▶ PROMPT
Using the records provided below, locate and copy each line that contains the word "surface".

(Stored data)
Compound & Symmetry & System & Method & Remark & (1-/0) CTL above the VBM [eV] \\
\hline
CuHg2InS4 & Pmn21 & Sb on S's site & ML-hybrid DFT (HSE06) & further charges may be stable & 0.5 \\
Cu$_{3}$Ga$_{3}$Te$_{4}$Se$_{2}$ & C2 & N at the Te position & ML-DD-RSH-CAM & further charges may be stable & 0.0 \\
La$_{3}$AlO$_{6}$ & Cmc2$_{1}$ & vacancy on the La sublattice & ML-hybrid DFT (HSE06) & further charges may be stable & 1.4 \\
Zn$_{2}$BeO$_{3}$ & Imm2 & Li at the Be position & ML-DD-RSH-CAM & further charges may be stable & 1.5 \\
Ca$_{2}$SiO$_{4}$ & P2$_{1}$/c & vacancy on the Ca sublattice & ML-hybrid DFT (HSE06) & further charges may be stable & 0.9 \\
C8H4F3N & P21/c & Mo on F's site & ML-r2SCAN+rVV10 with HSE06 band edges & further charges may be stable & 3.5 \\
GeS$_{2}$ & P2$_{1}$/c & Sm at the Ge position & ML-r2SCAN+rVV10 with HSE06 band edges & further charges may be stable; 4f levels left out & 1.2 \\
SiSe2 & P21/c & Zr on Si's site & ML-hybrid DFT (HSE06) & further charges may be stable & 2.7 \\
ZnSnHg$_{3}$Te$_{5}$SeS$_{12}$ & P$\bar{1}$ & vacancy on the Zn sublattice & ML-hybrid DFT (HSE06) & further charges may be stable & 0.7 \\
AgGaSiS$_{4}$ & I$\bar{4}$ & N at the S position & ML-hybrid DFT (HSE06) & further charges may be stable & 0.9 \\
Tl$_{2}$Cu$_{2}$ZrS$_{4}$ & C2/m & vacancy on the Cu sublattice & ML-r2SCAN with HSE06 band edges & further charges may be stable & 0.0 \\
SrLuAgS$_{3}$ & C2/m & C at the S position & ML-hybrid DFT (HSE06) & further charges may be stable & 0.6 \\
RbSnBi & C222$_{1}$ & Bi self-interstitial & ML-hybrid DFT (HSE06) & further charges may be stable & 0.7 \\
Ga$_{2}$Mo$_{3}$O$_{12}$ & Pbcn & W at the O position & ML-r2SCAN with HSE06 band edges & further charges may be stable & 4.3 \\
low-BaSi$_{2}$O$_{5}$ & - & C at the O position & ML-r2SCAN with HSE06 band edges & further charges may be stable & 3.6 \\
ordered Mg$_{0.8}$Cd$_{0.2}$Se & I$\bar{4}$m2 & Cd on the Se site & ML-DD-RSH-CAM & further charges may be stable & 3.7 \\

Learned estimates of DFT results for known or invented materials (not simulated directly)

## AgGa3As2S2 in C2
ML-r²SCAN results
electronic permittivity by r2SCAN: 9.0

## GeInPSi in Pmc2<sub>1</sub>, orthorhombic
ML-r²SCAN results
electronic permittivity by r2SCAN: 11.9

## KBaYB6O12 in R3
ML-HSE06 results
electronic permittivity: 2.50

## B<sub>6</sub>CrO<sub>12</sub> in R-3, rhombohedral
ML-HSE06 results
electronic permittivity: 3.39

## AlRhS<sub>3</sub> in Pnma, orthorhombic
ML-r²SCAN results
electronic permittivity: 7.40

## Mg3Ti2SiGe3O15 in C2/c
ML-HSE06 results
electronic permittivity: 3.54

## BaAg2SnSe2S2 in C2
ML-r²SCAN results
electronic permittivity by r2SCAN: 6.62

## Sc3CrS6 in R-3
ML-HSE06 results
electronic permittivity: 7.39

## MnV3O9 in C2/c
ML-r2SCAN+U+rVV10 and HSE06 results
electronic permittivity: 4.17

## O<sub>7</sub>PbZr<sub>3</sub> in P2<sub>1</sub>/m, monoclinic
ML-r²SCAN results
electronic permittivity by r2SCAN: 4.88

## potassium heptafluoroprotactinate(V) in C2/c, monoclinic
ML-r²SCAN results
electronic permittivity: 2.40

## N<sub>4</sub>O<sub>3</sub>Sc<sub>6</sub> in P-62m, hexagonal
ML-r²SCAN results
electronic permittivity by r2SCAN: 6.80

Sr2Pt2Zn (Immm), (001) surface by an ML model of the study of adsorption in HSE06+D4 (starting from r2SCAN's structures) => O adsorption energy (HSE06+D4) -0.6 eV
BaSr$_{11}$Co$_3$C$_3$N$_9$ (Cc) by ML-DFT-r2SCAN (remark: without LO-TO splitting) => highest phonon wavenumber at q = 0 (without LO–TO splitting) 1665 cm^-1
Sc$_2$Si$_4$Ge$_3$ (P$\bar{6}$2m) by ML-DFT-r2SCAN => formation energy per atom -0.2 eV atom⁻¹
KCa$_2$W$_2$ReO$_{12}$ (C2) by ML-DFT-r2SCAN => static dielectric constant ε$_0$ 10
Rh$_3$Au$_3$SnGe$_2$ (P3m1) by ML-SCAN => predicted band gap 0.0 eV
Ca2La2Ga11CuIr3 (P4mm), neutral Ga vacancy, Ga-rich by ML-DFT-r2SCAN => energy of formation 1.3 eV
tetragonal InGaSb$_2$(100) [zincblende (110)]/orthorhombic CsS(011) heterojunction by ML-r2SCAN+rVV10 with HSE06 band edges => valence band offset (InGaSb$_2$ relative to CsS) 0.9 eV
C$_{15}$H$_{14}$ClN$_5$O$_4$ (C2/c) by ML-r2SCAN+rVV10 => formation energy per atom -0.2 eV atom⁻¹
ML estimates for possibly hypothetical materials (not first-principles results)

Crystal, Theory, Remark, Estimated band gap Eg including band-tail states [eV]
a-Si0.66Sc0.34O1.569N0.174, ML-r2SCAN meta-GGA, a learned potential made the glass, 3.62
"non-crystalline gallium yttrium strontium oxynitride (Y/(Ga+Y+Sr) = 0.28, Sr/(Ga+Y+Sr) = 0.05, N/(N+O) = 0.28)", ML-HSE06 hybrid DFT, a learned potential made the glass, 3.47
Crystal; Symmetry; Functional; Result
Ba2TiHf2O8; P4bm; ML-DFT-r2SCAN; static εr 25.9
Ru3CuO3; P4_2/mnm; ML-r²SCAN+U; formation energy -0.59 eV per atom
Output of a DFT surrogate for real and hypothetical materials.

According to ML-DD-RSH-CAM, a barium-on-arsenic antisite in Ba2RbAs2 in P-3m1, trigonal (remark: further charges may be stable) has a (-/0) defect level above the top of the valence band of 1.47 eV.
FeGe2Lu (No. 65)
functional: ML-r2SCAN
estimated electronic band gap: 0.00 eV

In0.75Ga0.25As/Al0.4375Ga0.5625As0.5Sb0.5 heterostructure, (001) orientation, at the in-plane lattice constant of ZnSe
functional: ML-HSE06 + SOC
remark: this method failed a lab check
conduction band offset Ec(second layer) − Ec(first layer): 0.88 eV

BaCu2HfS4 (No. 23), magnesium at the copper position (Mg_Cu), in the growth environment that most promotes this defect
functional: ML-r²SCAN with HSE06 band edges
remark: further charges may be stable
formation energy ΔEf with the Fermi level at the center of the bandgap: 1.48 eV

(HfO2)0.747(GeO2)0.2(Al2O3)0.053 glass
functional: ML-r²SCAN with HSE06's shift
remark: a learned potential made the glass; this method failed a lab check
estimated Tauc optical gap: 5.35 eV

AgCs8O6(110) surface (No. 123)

* * *

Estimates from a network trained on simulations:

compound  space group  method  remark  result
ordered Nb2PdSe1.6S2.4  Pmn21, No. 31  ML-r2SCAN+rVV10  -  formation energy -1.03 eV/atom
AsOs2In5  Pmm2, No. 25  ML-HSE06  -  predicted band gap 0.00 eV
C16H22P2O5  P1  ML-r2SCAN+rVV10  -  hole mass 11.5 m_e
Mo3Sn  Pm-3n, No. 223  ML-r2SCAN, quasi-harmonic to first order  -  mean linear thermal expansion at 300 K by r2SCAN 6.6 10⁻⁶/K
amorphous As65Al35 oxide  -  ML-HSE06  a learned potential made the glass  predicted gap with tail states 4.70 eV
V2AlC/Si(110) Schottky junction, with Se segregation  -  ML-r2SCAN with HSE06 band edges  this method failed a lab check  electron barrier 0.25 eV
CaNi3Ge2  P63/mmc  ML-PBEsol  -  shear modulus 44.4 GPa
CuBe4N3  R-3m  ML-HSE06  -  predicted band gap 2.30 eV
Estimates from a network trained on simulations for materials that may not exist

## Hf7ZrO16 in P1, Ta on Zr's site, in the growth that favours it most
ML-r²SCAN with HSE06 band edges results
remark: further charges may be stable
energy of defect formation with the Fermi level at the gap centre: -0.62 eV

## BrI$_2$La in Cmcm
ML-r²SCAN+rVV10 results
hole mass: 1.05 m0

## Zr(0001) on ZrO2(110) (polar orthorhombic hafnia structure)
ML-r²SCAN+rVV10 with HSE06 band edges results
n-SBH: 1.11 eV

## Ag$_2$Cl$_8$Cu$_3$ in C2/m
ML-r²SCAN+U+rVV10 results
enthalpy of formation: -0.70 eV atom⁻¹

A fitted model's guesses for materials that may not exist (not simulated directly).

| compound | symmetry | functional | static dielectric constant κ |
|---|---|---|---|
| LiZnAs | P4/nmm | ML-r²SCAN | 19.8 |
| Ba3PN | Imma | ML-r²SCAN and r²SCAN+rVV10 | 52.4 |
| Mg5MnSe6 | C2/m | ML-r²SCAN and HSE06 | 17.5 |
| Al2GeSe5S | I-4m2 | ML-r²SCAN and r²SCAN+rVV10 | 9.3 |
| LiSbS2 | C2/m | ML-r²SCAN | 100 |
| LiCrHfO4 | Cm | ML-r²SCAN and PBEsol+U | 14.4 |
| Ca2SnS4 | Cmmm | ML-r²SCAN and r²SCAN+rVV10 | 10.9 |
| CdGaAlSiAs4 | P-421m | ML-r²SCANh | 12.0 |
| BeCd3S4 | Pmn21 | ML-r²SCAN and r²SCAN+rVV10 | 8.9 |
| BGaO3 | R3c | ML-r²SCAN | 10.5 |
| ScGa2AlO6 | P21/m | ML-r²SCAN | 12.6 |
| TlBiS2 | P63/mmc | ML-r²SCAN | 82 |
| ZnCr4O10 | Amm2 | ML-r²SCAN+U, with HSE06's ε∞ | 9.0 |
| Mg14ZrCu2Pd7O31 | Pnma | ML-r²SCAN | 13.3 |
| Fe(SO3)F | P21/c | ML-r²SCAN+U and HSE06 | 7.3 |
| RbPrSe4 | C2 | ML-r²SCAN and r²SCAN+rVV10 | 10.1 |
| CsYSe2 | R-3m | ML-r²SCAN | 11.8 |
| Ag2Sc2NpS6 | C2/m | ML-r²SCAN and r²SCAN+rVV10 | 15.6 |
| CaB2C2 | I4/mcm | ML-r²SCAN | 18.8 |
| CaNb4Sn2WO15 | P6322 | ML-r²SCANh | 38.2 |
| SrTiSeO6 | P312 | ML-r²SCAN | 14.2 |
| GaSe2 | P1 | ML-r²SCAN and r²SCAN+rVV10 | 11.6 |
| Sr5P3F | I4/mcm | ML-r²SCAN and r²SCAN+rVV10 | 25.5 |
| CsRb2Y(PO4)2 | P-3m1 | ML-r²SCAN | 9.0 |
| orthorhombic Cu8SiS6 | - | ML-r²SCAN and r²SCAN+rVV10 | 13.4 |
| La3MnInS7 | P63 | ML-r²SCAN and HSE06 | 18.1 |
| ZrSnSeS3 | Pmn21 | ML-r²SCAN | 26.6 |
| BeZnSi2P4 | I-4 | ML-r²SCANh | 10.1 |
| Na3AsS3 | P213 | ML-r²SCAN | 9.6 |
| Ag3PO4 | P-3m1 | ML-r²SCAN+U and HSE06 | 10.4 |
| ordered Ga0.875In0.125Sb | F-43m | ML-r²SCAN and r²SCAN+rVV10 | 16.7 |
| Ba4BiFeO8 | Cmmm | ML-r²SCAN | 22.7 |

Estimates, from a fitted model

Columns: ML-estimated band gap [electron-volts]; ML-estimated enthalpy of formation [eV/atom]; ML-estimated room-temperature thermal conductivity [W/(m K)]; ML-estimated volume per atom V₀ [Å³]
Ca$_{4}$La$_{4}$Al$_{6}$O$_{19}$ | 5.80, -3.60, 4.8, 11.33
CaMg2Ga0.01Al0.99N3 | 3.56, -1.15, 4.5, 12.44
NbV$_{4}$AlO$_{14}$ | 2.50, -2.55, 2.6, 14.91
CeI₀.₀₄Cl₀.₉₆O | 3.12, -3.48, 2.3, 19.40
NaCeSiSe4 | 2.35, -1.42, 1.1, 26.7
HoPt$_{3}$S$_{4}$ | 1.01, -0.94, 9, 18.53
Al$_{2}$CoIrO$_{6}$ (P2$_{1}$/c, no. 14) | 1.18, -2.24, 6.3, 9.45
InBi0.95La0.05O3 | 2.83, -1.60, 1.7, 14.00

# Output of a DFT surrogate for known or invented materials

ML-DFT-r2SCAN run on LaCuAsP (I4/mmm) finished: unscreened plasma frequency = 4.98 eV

▶ RESULT
Sr2Pt2Zn (Immm), (001) surface by an ML model of the study of adsorption in HSE06+D4 (starting from r2SCAN's structures) => O adsorption energy (HSE06+D4) -0.6 eV
AgCs8O6(110) surface (No. 123)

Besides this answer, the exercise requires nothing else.